◆ What the exercise asks
Return the lines from the start of the data through the line with "neighbors 2.616 Å \\". Include both of those lines and no others.

--- Material provided Enclosed Below ---

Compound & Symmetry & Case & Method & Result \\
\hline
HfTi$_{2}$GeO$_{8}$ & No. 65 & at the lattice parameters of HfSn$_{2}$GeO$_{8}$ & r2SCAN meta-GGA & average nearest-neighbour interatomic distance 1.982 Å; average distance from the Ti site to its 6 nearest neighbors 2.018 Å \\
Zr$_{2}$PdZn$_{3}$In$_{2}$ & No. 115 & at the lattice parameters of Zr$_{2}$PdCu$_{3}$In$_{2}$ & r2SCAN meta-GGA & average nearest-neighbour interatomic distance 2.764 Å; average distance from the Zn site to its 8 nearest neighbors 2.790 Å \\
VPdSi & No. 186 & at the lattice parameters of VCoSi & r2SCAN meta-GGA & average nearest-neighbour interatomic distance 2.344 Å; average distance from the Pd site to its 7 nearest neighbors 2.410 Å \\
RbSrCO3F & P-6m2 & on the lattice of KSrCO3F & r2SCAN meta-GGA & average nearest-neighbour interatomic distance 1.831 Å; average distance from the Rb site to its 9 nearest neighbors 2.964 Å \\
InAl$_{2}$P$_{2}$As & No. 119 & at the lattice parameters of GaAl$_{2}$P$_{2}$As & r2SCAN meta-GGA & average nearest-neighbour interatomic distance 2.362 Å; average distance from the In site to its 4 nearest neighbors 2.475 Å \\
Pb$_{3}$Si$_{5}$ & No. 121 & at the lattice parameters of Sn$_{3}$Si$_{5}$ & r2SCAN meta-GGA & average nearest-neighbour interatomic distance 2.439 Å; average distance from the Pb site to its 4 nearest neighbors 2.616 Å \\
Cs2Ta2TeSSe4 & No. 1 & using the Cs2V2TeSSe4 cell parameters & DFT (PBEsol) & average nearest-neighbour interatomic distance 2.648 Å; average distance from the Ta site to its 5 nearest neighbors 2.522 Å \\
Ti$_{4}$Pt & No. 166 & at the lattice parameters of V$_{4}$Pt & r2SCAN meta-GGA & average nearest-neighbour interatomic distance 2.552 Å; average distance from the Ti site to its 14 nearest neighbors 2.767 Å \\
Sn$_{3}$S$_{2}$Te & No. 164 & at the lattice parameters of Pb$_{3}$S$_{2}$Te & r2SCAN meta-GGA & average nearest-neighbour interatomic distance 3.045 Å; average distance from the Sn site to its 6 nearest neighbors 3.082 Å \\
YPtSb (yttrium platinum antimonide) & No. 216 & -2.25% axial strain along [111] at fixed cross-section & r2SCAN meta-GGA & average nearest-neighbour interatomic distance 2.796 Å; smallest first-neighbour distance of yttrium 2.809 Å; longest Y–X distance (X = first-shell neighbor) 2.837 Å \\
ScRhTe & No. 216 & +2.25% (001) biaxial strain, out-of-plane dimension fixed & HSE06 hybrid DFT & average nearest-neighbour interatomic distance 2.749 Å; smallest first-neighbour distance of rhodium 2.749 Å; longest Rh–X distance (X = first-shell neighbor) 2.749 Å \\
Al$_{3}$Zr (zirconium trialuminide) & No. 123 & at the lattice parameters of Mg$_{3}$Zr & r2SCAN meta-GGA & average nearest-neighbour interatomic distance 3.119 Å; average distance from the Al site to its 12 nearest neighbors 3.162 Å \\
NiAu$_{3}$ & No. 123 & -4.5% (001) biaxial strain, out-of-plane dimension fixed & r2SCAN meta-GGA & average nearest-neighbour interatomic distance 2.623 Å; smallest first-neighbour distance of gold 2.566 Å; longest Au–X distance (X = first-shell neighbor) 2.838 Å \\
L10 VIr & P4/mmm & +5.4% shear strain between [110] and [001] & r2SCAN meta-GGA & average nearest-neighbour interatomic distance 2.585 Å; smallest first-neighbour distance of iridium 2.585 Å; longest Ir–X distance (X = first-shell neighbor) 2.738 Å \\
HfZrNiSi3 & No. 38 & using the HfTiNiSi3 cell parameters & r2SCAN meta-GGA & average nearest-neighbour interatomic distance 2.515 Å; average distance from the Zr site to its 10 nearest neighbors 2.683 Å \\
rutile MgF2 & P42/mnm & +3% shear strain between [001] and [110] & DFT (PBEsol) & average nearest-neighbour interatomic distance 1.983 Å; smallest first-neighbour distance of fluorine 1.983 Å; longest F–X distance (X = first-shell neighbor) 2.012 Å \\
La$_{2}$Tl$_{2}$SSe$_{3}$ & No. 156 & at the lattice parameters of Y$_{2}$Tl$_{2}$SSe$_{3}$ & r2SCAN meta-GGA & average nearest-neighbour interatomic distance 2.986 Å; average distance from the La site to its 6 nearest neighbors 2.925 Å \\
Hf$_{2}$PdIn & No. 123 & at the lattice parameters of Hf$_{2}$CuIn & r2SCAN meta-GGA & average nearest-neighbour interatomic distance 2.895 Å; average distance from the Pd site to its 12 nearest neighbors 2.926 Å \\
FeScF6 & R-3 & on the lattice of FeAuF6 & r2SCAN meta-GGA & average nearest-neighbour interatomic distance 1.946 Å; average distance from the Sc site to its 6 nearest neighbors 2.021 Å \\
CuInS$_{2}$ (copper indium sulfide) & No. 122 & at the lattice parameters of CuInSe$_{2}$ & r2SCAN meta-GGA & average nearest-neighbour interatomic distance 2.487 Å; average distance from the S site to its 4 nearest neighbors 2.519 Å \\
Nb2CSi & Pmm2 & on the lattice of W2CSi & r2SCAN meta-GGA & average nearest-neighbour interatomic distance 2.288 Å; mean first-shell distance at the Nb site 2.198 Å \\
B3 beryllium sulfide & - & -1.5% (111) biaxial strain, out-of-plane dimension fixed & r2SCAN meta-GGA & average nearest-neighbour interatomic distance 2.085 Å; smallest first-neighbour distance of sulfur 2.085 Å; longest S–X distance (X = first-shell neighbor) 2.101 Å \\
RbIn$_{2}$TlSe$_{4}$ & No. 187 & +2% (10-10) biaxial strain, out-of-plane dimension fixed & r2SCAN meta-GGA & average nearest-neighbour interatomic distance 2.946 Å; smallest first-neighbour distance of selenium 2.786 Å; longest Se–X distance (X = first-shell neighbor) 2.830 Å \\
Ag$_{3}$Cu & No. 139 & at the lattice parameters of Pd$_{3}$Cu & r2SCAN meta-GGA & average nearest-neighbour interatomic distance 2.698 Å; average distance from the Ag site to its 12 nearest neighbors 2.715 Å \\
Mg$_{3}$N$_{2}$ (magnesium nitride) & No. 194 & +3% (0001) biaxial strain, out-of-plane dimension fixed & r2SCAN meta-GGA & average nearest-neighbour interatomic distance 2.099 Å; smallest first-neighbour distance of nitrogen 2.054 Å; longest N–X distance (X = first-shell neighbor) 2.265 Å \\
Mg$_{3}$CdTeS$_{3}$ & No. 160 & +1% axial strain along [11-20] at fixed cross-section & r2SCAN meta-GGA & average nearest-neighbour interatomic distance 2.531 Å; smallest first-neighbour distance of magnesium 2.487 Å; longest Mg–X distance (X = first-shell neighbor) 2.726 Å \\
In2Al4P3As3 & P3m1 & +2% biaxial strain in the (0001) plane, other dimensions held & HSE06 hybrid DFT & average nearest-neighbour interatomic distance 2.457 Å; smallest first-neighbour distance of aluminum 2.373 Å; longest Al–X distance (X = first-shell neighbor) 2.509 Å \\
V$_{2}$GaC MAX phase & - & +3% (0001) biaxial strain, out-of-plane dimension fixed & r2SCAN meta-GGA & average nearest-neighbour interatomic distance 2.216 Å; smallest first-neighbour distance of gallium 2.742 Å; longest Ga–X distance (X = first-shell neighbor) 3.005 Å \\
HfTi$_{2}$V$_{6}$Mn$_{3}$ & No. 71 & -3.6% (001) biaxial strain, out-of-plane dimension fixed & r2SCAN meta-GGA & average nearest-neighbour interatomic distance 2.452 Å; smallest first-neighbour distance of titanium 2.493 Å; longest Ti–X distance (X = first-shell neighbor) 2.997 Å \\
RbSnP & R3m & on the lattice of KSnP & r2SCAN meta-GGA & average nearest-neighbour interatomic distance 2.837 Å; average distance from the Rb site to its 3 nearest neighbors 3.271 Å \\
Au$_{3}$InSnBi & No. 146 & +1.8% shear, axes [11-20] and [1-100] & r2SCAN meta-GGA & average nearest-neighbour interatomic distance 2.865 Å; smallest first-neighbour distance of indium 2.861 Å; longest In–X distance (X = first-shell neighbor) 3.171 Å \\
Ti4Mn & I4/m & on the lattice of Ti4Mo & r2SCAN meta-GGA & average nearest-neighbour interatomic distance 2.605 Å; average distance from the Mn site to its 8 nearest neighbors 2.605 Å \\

--- End of Enclosed Material provided ---

◆ Exercise answer
Compound & Symmetry & Case & Method & Result \\
\hline
HfTi$_{2}$GeO$_{8}$ & No. 65 & at the lattice parameters of HfSn$_{2}$GeO$_{8}$ & r2SCAN meta-GGA & average nearest-neighbour interatomic distance 1.982 Å; average distance from the Ti site to its 6 nearest neighbors 2.018 Å \\
Zr$_{2}$PdZn$_{3}$In$_{2}$ & No. 115 & at the lattice parameters of Zr$_{2}$PdCu$_{3}$In$_{2}$ & r2SCAN meta-GGA & average nearest-neighbour interatomic distance 2.764 Å; average distance from the Zn site to its 8 nearest neighbors 2.790 Å \\
VPdSi & No. 186 & at the lattice parameters of VCoSi & r2SCAN meta-GGA & average nearest-neighbour interatomic distance 2.344 Å; average distance from the Pd site to its 7 nearest neighbors 2.410 Å \\
RbSrCO3F & P-6m2 & on the lattice of KSrCO3F & r2SCAN meta-GGA & average nearest-neighbour interatomic distance 1.831 Å; average distance from the Rb site to its 9 nearest neighbors 2.964 Å \\
InAl$_{2}$P$_{2}$As & No. 119 & at the lattice parameters of GaAl$_{2}$P$_{2}$As & r2SCAN meta-GGA & average nearest-neighbour interatomic distance 2.362 Å; average distance from the In site to its 4 nearest neighbors 2.475 Å \\
Pb$_{3}$Si$_{5}$ & No. 121 & at the lattice parameters of Sn$_{3}$Si$_{5}$ & r2SCAN meta-GGA & average nearest-neighbour interatomic distance 2.439 Å; average distance from the Pb site to its 4 nearest neighbors 2.616 Å \\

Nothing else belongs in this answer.